* [Exercise objective]
Check every line of the records below for the string "states", then report only how many lines have it.

(Beginning of Record set)

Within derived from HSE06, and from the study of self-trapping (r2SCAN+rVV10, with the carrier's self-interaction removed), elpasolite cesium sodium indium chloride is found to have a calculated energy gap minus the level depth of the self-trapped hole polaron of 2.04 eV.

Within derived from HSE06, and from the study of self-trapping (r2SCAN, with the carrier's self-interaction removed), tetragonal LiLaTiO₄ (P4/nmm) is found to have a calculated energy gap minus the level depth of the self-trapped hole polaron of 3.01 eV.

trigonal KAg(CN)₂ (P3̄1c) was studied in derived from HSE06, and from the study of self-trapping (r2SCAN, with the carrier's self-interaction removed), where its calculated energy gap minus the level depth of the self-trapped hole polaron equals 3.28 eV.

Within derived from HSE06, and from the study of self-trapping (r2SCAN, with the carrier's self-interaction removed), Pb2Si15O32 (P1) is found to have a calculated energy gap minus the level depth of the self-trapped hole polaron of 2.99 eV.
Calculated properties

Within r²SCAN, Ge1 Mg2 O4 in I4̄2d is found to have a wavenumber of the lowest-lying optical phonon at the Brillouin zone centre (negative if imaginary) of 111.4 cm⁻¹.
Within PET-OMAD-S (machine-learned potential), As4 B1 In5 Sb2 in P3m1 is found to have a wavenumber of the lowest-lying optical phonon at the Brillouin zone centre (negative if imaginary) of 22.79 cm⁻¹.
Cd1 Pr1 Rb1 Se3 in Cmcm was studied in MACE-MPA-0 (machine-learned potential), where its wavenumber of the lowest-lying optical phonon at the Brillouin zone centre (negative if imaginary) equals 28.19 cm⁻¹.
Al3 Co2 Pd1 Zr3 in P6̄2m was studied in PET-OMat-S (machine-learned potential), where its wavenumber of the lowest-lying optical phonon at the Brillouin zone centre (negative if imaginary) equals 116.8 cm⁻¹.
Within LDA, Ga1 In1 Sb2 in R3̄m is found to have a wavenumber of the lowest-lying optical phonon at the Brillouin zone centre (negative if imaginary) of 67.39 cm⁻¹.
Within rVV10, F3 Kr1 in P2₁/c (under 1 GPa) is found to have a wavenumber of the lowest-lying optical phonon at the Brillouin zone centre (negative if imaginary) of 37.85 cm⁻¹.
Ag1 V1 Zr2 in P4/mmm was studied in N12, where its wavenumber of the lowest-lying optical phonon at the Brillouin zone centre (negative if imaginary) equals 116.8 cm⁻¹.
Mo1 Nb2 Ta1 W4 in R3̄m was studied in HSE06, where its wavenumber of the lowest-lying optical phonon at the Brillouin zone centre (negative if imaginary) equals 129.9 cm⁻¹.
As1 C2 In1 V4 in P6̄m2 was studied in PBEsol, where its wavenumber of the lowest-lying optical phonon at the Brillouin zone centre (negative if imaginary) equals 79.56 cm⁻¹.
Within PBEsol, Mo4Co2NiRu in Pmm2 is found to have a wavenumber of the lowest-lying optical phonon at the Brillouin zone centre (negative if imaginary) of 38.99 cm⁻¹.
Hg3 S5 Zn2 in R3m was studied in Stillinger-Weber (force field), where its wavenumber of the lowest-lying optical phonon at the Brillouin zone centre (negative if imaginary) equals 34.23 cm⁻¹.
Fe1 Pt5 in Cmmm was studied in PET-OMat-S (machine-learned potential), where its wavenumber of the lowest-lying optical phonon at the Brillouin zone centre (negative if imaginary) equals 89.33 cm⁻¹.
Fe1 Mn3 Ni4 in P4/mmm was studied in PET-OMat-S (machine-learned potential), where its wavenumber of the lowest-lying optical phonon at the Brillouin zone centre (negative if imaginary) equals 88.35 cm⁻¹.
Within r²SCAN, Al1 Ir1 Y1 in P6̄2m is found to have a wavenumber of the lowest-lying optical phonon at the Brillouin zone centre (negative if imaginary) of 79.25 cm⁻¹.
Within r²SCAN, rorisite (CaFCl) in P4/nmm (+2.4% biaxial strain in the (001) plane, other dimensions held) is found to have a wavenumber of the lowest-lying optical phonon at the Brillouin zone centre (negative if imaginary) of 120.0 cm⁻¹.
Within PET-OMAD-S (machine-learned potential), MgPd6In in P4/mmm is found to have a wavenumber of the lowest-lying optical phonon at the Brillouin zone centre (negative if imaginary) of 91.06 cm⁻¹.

(End of Record set)
(Beginning of Record set)

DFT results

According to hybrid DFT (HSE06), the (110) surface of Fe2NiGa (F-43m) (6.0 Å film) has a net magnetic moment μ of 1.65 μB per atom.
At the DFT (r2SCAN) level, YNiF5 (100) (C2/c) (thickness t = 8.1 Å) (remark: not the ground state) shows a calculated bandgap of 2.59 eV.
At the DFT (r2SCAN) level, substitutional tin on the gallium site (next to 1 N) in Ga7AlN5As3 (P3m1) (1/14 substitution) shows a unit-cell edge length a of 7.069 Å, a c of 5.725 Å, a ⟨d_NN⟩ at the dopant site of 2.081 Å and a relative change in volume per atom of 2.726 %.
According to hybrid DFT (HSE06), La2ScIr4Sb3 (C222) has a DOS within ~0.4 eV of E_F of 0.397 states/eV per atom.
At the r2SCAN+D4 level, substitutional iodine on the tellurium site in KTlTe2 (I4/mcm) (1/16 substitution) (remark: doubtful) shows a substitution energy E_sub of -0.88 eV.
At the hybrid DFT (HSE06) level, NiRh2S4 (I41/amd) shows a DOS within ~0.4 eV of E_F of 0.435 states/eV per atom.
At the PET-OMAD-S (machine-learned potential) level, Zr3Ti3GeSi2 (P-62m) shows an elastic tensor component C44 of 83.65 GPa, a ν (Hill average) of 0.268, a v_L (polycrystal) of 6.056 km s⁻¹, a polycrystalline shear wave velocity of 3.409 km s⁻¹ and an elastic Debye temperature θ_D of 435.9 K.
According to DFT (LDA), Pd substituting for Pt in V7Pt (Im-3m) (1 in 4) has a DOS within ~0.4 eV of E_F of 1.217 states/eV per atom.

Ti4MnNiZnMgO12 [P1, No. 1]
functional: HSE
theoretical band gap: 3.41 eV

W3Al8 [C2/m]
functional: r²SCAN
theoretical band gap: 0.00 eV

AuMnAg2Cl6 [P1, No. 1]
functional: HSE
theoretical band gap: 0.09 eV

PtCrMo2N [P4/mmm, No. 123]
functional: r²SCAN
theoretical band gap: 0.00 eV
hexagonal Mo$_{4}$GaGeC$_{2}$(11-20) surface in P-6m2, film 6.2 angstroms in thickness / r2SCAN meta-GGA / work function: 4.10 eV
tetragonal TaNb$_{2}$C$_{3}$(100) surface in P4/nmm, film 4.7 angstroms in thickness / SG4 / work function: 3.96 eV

(End of Record set)

* [Task result]
3